**ASSIGNED TASK:**
Output only the lines below that start at the line containing "PET-OMat-S (machine-learned potential)" and end at the line containing "Sn3Ni12Te2 & I4mm", with both ends kept.

**RECORDS SUPPLIED:**
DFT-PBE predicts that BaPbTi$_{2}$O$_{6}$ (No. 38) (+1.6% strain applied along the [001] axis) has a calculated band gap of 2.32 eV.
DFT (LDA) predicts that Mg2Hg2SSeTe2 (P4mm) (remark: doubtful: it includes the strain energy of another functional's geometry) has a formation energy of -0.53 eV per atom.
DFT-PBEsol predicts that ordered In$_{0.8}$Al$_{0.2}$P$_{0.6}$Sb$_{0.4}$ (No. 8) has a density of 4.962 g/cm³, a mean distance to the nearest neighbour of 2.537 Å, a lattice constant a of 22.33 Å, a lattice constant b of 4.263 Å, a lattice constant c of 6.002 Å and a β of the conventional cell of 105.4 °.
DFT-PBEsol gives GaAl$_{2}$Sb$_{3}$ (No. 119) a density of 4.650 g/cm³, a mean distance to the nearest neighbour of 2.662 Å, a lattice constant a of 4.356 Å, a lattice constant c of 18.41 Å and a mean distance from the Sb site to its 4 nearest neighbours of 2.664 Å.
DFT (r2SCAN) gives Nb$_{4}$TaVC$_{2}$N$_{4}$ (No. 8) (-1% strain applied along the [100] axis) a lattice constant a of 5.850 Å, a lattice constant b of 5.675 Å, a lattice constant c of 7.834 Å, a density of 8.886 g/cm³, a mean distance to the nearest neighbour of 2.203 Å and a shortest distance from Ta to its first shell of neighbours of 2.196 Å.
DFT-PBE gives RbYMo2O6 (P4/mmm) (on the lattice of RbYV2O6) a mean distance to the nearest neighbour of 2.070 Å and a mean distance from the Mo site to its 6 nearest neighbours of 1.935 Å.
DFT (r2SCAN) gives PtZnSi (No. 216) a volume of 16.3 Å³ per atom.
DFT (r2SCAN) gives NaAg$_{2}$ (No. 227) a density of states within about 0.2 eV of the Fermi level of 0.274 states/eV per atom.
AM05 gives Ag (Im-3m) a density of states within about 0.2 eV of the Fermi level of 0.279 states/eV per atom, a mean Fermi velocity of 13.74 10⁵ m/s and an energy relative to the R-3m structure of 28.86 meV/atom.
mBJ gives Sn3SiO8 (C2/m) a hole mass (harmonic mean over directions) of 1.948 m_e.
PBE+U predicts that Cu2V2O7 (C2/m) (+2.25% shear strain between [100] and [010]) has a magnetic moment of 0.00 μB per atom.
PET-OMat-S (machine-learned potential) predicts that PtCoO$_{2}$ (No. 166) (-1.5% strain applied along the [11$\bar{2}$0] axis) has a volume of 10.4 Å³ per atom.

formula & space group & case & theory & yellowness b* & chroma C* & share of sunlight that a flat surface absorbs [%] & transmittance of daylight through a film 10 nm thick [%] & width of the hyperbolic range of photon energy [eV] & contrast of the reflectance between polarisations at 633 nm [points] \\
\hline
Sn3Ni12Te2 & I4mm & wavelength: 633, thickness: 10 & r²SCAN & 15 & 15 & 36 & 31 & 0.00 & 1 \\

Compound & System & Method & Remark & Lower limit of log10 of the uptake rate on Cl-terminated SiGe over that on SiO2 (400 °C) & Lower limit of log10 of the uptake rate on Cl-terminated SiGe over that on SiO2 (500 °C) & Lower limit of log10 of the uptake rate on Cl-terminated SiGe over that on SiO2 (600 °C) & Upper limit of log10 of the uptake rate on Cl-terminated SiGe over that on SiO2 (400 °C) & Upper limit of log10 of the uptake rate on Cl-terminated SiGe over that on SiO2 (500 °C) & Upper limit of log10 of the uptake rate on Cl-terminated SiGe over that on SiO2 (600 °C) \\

**ANSWER TO THIS PROBLEM:**
PET-OMat-S (machine-learned potential) predicts that PtCoO$_{2}$ (No. 166) (-1.5% strain applied along the [11$\bar{2}$0] axis) has a volume of 10.4 Å³ per atom.

formula & space group & case & theory & yellowness b* & chroma C* & share of sunlight that a flat surface absorbs [%] & transmittance of daylight through a film 10 nm thick [%] & width of the hyperbolic range of photon energy [eV] & contrast of the reflectance between polarisations at 633 nm [points] \\
\hline
Sn3Ni12Te2 & I4mm & wavelength: 633, thickness: 10 & r²SCAN & 15 & 15 & 36 & 31 & 0.00 & 1 \\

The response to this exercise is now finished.